## EXERCISE INSTRUCTIONS
Please return the whole listing word for word.

--- STORED DATA Enclosed Below ---

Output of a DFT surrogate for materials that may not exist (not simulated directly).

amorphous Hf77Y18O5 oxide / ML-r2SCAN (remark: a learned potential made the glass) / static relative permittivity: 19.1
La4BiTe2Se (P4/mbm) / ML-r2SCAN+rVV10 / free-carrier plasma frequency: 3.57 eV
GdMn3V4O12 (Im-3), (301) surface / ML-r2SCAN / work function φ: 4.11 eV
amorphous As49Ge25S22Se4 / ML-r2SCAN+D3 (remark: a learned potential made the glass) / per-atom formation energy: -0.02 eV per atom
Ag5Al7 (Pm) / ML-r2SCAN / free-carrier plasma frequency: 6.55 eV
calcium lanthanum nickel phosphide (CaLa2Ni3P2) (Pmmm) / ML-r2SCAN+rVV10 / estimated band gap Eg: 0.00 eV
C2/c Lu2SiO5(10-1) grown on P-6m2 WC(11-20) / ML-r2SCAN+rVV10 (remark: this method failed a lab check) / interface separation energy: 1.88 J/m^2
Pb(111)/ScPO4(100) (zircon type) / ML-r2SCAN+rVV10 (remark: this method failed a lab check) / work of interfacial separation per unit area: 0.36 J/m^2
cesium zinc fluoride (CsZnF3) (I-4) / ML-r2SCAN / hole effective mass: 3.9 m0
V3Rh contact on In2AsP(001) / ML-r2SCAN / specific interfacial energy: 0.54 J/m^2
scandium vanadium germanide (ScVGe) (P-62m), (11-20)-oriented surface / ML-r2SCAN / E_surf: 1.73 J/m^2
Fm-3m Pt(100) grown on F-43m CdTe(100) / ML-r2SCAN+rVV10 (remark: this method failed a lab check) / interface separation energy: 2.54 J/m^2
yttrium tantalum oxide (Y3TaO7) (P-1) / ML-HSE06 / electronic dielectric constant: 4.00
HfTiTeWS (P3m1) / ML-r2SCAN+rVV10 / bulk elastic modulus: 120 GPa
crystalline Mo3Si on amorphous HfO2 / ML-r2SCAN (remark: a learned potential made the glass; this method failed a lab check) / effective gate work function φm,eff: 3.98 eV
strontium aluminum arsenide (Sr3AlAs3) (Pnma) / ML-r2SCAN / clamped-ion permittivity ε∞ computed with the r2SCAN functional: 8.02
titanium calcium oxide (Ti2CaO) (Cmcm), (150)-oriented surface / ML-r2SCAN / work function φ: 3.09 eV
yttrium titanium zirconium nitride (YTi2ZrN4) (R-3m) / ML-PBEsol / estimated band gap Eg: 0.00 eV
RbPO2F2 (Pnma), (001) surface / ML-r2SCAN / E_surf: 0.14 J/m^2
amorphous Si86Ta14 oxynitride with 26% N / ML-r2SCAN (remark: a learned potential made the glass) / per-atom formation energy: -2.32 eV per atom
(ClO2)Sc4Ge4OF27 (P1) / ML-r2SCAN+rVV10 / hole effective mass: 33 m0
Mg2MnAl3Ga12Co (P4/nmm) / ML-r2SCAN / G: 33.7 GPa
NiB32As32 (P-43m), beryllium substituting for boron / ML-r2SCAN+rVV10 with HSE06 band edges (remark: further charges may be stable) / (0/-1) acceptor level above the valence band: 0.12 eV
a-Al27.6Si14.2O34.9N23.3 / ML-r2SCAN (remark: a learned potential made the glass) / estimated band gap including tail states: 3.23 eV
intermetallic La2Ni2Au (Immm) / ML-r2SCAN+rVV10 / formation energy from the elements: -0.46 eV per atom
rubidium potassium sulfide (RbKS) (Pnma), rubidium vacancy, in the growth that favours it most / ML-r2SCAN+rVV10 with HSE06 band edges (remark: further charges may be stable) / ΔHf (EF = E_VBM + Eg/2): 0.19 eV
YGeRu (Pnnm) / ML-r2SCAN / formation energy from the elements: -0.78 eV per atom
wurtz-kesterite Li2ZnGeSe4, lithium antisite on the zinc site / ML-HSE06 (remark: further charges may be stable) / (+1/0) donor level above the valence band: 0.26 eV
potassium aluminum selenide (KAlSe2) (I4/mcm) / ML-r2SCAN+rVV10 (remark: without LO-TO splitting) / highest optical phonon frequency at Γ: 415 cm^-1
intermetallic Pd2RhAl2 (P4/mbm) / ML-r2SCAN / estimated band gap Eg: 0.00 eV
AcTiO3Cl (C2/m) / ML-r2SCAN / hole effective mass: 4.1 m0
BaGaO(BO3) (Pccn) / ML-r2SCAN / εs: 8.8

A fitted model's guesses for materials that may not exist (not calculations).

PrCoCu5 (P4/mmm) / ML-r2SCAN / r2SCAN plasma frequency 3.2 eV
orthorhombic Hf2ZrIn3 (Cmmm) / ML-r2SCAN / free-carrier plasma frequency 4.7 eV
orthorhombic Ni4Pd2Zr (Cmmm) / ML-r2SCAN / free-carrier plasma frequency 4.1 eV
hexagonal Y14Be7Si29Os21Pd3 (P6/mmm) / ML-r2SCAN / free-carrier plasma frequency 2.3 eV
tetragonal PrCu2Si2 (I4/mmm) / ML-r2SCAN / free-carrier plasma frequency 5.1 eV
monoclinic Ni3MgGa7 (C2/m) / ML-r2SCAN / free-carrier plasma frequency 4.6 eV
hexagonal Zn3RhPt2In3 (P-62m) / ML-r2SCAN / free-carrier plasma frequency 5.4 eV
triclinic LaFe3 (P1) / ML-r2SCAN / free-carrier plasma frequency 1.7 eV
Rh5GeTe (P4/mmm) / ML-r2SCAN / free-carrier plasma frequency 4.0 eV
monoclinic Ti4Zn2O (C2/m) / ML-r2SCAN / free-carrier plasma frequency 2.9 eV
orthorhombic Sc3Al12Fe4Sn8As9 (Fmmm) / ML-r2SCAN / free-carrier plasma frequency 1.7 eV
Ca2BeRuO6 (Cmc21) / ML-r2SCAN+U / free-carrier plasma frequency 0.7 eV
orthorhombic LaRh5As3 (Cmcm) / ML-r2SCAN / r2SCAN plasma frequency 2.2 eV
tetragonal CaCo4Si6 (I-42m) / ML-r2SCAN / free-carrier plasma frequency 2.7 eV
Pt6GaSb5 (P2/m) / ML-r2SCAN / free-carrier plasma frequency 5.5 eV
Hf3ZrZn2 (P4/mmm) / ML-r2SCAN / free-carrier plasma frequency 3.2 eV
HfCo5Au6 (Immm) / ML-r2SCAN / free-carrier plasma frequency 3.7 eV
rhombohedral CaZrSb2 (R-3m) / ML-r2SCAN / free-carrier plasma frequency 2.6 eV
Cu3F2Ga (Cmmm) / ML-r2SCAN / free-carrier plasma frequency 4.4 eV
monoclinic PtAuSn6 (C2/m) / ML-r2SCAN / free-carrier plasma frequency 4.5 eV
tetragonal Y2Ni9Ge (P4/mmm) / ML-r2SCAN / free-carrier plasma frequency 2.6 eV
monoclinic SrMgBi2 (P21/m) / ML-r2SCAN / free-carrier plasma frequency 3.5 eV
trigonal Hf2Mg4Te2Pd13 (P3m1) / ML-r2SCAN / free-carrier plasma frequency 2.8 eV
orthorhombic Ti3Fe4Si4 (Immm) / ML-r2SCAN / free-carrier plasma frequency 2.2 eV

--- End of Enclosed STORED DATA ---

## OUTPUT
Output of a DFT surrogate for materials that may not exist (not simulated directly).

amorphous Hf77Y18O5 oxide / ML-r2SCAN (remark: a learned potential made the glass) / static relative permittivity: 19.1
La4BiTe2Se (P4/mbm) / ML-r2SCAN+rVV10 / free-carrier plasma frequency: 3.57 eV
GdMn3V4O12 (Im-3), (301) surface / ML-r2SCAN / work function φ: 4.11 eV
amorphous As49Ge25S22Se4 / ML-r2SCAN+D3 (remark: a learned potential made the glass) / per-atom formation energy: -0.02 eV per atom
Ag5Al7 (Pm) / ML-r2SCAN / free-carrier plasma frequency: 6.55 eV
calcium lanthanum nickel phosphide (CaLa2Ni3P2) (Pmmm) / ML-r2SCAN+rVV10 / estimated band gap Eg: 0.00 eV
C2/c Lu2SiO5(10-1) grown on P-6m2 WC(11-20) / ML-r2SCAN+rVV10 (remark: this method failed a lab check) / interface separation energy: 1.88 J/m^2
Pb(111)/ScPO4(100) (zircon type) / ML-r2SCAN+rVV10 (remark: this method failed a lab check) / work of interfacial separation per unit area: 0.36 J/m^2
cesium zinc fluoride (CsZnF3) (I-4) / ML-r2SCAN / hole effective mass: 3.9 m0
V3Rh contact on In2AsP(001) / ML-r2SCAN / specific interfacial energy: 0.54 J/m^2
scandium vanadium germanide (ScVGe) (P-62m), (11-20)-oriented surface / ML-r2SCAN / E_surf: 1.73 J/m^2
Fm-3m Pt(100) grown on F-43m CdTe(100) / ML-r2SCAN+rVV10 (remark: this method failed a lab check) / interface separation energy: 2.54 J/m^2
yttrium tantalum oxide (Y3TaO7) (P-1) / ML-HSE06 / electronic dielectric constant: 4.00
HfTiTeWS (P3m1) / ML-r2SCAN+rVV10 / bulk elastic modulus: 120 GPa
crystalline Mo3Si on amorphous HfO2 / ML-r2SCAN (remark: a learned potential made the glass; this method failed a lab check) / effective gate work function φm,eff: 3.98 eV
strontium aluminum arsenide (Sr3AlAs3) (Pnma) / ML-r2SCAN / clamped-ion permittivity ε∞ computed with the r2SCAN functional: 8.02
titanium calcium oxide (Ti2CaO) (Cmcm), (150)-oriented surface / ML-r2SCAN / work function φ: 3.09 eV
yttrium titanium zirconium nitride (YTi2ZrN4) (R-3m) / ML-PBEsol / estimated band gap Eg: 0.00 eV
RbPO2F2 (Pnma), (001) surface / ML-r2SCAN / E_surf: 0.14 J/m^2
amorphous Si86Ta14 oxynitride with 26% N / ML-r2SCAN (remark: a learned potential made the glass) / per-atom formation energy: -2.32 eV per atom
(ClO2)Sc4Ge4OF27 (P1) / ML-r2SCAN+rVV10 / hole effective mass: 33 m0
Mg2MnAl3Ga12Co (P4/nmm) / ML-r2SCAN / G: 33.7 GPa
NiB32As32 (P-43m), beryllium substituting for boron / ML-r2SCAN+rVV10 with HSE06 band edges (remark: further charges may be stable) / (0/-1) acceptor level above the valence band: 0.12 eV
a-Al27.6Si14.2O34.9N23.3 / ML-r2SCAN (remark: a learned potential made the glass) / estimated band gap including tail states: 3.23 eV
intermetallic La2Ni2Au (Immm) / ML-r2SCAN+rVV10 / formation energy from the elements: -0.46 eV per atom
rubidium potassium sulfide (RbKS) (Pnma), rubidium vacancy, in the growth that favours it most / ML-r2SCAN+rVV10 with HSE06 band edges (remark: further charges may be stable) / ΔHf (EF = E_VBM + Eg/2): 0.19 eV
YGeRu (Pnnm) / ML-r2SCAN / formation energy from the elements: -0.78 eV per atom
wurtz-kesterite Li2ZnGeSe4, lithium antisite on the zinc site / ML-HSE06 (remark: further charges may be stable) / (+1/0) donor level above the valence band: 0.26 eV
potassium aluminum selenide (KAlSe2) (I4/mcm) / ML-r2SCAN+rVV10 (remark: without LO-TO splitting) / highest optical phonon frequency at Γ: 415 cm^-1
intermetallic Pd2RhAl2 (P4/mbm) / ML-r2SCAN / estimated band gap Eg: 0.00 eV
AcTiO3Cl (C2/m) / ML-r2SCAN / hole effective mass: 4.1 m0
BaGaO(BO3) (Pccn) / ML-r2SCAN / εs: 8.8

A fitted model's guesses for materials that may not exist (not calculations).

PrCoCu5 (P4/mmm) / ML-r2SCAN / r2SCAN plasma frequency 3.2 eV
orthorhombic Hf2ZrIn3 (Cmmm) / ML-r2SCAN / free-carrier plasma frequency 4.7 eV
orthorhombic Ni4Pd2Zr (Cmmm) / ML-r2SCAN / free-carrier plasma frequency 4.1 eV
hexagonal Y14Be7Si29Os21Pd3 (P6/mmm) / ML-r2SCAN / free-carrier plasma frequency 2.3 eV
tetragonal PrCu2Si2 (I4/mmm) / ML-r2SCAN / free-carrier plasma frequency 5.1 eV
monoclinic Ni3MgGa7 (C2/m) / ML-r2SCAN / free-carrier plasma frequency 4.6 eV
hexagonal Zn3RhPt2In3 (P-62m) / ML-r2SCAN / free-carrier plasma frequency 5.4 eV
triclinic LaFe3 (P1) / ML-r2SCAN / free-carrier plasma frequency 1.7 eV
Rh5GeTe (P4/mmm) / ML-r2SCAN / free-carrier plasma frequency 4.0 eV
monoclinic Ti4Zn2O (C2/m) / ML-r2SCAN / free-carrier plasma frequency 2.9 eV
orthorhombic Sc3Al12Fe4Sn8As9 (Fmmm) / ML-r2SCAN / free-carrier plasma frequency 1.7 eV
Ca2BeRuO6 (Cmc21) / ML-r2SCAN+U / free-carrier plasma frequency 0.7 eV
orthorhombic LaRh5As3 (Cmcm) / ML-r2SCAN / r2SCAN plasma frequency 2.2 eV
tetragonal CaCo4Si6 (I-42m) / ML-r2SCAN / free-carrier plasma frequency 2.7 eV
Pt6GaSb5 (P2/m) / ML-r2SCAN / free-carrier plasma frequency 5.5 eV
Hf3ZrZn2 (P4/mmm) / ML-r2SCAN / free-carrier plasma frequency 3.2 eV
HfCo5Au6 (Immm) / ML-r2SCAN / free-carrier plasma frequency 3.7 eV
rhombohedral CaZrSb2 (R-3m) / ML-r2SCAN / free-carrier plasma frequency 2.6 eV
Cu3F2Ga (Cmmm) / ML-r2SCAN / free-carrier plasma frequency 4.4 eV
monoclinic PtAuSn6 (C2/m) / ML-r2SCAN / free-carrier plasma frequency 4.5 eV
tetragonal Y2Ni9Ge (P4/mmm) / ML-r2SCAN / free-carrier plasma frequency 2.6 eV
monoclinic SrMgBi2 (P21/m) / ML-r2SCAN / free-carrier plasma frequency 3.5 eV
trigonal Hf2Mg4Te2Pd13 (P3m1) / ML-r2SCAN / free-carrier plasma frequency 2.8 eV
orthorhombic Ti3Fe4Si4 (Immm) / ML-r2SCAN / free-carrier plasma frequency 2.2 eV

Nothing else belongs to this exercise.